INSTRUCTIONS TO FOLLOW
With both ends included, repeat exactly the lines of the entries below from the one containing "Si 2.733 2.798 9.671" down to the one containing "Si 1.426 1.301 13.838", and no others.

BEGIN GIVEN ENTRIES

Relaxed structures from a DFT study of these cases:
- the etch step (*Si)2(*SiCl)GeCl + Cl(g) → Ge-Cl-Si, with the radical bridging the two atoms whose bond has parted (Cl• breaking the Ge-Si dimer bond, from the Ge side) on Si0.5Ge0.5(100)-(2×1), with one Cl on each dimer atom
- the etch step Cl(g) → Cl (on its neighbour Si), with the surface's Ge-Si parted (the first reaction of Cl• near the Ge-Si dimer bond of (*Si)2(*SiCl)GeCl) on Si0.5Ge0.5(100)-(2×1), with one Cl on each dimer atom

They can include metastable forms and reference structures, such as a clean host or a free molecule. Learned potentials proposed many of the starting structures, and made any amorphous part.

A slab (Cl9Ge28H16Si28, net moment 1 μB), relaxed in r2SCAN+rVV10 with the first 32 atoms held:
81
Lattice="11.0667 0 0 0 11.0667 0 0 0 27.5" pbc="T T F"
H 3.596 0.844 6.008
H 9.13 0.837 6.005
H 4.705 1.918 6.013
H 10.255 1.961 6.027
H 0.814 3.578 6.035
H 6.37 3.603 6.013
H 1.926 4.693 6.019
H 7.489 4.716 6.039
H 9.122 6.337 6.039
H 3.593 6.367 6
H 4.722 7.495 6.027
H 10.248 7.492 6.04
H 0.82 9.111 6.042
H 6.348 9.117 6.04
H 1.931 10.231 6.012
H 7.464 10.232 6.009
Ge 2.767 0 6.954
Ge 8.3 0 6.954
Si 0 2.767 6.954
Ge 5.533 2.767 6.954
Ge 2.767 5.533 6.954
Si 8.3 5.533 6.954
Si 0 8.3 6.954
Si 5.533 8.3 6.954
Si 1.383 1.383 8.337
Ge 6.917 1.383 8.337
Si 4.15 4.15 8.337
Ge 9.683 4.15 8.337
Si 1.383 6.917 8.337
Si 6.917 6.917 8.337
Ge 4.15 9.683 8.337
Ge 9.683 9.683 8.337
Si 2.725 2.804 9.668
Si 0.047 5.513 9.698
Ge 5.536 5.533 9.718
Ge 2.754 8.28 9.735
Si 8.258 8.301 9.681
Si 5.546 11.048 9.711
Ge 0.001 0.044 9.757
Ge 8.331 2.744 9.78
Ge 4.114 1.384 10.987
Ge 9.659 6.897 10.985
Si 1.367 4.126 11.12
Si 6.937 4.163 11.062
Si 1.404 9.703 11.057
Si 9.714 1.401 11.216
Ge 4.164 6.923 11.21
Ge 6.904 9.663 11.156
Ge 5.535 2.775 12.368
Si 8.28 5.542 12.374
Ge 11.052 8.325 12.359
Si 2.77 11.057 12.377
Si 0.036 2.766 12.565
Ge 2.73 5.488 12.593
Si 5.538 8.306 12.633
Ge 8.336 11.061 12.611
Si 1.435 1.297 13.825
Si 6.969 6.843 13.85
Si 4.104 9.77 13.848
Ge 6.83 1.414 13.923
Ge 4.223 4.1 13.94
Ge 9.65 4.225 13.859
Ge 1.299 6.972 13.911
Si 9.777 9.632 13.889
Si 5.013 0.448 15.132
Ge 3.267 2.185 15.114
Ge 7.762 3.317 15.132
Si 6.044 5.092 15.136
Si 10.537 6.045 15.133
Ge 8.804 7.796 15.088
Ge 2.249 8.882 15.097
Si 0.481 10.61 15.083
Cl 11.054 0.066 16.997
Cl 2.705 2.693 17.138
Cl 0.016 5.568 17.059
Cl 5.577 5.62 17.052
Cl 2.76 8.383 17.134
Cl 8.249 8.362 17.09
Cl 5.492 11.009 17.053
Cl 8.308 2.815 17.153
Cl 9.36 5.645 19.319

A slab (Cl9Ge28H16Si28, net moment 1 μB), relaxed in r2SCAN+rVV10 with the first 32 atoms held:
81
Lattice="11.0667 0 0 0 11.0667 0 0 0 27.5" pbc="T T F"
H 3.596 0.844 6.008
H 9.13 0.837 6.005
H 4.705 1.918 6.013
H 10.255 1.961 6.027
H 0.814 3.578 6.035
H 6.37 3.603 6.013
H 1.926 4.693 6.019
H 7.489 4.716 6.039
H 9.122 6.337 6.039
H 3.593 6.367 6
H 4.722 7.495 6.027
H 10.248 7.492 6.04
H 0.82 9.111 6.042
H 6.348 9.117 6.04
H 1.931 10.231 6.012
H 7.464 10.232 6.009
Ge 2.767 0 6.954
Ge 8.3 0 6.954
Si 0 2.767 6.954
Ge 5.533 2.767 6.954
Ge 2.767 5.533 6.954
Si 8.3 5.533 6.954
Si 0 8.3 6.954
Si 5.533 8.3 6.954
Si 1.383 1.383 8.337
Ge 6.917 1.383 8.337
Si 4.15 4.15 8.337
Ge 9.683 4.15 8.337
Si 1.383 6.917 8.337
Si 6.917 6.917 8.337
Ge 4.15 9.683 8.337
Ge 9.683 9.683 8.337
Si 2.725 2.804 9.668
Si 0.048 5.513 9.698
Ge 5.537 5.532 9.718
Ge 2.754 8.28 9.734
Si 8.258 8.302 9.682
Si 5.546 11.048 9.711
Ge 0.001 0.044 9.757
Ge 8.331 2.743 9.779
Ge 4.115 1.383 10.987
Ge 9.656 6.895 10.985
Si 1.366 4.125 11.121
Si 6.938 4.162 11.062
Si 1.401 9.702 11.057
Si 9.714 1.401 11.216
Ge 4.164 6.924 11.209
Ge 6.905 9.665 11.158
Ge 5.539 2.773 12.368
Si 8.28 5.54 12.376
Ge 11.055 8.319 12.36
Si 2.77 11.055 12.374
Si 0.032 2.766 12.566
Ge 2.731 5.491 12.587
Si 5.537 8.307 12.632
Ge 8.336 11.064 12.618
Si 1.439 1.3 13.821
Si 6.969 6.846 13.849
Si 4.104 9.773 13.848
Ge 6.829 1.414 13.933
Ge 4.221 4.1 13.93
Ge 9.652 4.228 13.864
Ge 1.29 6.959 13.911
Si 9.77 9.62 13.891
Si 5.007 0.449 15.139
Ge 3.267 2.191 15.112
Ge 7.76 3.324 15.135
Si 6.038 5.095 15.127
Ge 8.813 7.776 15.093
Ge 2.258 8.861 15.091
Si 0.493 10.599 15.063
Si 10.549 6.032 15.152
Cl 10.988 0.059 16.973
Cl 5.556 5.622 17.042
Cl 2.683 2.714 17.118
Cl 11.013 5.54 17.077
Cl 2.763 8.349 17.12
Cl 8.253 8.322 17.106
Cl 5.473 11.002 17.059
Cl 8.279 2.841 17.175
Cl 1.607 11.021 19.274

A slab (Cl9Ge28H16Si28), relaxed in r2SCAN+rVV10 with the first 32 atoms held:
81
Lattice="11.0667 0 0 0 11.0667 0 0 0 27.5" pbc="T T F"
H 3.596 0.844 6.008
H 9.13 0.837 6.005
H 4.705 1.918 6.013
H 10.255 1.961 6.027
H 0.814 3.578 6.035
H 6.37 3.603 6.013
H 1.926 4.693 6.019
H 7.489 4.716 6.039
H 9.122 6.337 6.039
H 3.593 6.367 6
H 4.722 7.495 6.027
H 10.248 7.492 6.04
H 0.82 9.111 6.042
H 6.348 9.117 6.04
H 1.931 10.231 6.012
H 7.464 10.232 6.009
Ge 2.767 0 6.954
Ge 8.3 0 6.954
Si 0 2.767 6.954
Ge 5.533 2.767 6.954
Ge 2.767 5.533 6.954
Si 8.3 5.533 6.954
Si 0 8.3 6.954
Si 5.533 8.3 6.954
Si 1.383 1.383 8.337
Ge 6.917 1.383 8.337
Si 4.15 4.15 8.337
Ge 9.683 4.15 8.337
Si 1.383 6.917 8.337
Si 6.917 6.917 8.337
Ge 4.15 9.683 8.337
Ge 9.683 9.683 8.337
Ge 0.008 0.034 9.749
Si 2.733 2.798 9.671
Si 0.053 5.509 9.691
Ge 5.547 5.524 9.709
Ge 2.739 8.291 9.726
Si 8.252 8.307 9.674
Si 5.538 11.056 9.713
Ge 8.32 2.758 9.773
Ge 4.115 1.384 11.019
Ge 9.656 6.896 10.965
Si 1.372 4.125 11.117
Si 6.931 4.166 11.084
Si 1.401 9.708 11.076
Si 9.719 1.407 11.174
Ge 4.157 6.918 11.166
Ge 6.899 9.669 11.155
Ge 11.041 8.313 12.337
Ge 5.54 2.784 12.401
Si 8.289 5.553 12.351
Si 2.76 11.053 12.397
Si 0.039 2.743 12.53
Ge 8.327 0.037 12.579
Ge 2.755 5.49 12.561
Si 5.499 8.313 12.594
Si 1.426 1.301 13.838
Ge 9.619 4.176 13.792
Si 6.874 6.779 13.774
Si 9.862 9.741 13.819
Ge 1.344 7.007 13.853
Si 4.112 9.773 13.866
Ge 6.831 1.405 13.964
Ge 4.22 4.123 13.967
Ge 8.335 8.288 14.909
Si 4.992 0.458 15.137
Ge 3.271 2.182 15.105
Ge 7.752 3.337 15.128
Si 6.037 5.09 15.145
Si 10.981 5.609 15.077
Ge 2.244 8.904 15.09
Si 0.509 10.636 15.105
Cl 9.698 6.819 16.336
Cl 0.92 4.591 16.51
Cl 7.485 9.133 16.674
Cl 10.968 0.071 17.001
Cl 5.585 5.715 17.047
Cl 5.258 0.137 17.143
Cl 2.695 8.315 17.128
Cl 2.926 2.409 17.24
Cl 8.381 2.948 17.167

END GIVEN ENTRIES

ANSWER BOX
Si 2.733 2.798 9.671
Si 0.053 5.509 9.691
Ge 5.547 5.524 9.709
Ge 2.739 8.291 9.726
Si 8.252 8.307 9.674
Si 5.538 11.056 9.713
Ge 8.32 2.758 9.773
Ge 4.115 1.384 11.019
Ge 9.656 6.896 10.965
Si 1.372 4.125 11.117
Si 6.931 4.166 11.084
Si 1.401 9.708 11.076
Si 9.719 1.407 11.174
Ge 4.157 6.918 11.166
Ge 6.899 9.669 11.155
Ge 11.041 8.313 12.337
Ge 5.54 2.784 12.401
Si 8.289 5.553 12.351
Si 2.76 11.053 12.397
Si 0.039 2.743 12.53
Ge 8.327 0.037 12.579
Ge 2.755 5.49 12.561
Si 5.499 8.313 12.594
Si 1.426 1.301 13.838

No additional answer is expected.